» **INSTRUCTIONS FOR THE TASK**: Every line of the entries with the word "type" in it should be shown.

» **DATA TO PROCESS**:
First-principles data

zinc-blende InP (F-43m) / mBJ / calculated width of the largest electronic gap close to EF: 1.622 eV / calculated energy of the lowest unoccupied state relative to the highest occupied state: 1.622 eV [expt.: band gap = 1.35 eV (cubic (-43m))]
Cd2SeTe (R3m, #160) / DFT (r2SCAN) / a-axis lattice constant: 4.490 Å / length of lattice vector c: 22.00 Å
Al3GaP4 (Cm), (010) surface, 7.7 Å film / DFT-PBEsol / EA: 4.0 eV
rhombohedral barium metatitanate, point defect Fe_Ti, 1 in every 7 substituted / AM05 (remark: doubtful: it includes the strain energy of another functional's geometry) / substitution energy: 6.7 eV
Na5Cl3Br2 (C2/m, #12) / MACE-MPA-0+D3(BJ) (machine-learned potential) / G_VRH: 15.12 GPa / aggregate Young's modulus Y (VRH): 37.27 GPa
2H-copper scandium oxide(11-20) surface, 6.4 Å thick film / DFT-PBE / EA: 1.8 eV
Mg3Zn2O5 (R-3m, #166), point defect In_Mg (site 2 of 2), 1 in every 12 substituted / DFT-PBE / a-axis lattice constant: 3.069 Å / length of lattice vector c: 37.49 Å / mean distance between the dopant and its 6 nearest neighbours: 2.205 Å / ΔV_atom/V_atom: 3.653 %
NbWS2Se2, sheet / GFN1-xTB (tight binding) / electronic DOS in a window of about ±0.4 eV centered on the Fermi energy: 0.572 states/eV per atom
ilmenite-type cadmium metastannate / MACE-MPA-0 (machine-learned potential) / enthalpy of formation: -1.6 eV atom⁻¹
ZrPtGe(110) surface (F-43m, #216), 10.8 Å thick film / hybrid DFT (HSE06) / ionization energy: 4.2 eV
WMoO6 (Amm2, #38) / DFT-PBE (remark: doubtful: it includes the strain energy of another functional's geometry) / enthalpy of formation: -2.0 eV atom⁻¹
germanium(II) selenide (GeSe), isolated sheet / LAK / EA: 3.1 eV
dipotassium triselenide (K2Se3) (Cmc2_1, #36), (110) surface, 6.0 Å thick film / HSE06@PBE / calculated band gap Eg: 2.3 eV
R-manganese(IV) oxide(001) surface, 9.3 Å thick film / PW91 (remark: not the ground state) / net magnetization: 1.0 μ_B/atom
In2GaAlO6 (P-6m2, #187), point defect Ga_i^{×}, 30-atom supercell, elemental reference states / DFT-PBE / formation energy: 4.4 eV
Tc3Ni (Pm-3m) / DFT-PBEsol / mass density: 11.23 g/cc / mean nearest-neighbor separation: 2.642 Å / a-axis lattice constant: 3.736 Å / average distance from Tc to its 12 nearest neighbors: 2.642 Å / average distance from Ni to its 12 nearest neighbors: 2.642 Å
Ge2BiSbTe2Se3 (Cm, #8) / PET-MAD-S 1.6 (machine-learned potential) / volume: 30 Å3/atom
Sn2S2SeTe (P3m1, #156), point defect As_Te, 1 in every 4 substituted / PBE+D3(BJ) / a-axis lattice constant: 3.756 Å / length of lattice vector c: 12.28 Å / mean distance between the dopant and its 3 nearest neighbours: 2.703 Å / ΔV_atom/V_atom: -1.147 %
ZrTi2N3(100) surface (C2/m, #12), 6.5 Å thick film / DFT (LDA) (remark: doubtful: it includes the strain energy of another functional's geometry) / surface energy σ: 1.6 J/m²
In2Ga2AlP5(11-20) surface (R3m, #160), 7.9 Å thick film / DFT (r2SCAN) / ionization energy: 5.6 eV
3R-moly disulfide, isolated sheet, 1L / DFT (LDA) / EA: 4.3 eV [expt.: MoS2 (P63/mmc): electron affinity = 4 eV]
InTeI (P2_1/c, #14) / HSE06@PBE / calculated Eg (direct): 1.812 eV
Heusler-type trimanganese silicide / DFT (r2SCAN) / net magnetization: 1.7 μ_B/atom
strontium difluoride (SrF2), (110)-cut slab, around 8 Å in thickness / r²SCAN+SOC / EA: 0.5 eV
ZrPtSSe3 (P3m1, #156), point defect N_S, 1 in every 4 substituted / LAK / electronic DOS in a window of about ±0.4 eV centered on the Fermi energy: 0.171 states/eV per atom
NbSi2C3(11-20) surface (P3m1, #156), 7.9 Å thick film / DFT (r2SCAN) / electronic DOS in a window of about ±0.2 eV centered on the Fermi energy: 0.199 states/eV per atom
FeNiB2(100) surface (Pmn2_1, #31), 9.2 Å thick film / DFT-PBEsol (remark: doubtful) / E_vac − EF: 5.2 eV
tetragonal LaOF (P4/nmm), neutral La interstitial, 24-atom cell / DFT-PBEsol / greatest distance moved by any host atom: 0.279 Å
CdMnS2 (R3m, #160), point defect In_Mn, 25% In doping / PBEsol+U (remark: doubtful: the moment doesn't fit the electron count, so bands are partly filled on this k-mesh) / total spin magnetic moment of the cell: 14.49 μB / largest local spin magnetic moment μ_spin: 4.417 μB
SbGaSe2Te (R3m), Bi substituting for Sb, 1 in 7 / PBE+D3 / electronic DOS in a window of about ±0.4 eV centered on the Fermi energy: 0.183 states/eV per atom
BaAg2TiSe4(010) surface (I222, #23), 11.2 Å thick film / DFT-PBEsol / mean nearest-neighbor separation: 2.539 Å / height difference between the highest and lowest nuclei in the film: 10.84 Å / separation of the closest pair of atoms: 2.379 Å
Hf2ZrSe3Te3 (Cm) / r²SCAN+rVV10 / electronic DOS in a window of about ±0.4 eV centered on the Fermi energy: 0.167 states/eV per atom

» **RESULT FOR THIS TASK**:
ilmenite-type cadmium metastannate / MACE-MPA-0 (machine-learned potential) / enthalpy of formation: -1.6 eV atom⁻¹
Heusler-type trimanganese silicide / DFT (r2SCAN) / net magnetization: 1.7 μ_B/atom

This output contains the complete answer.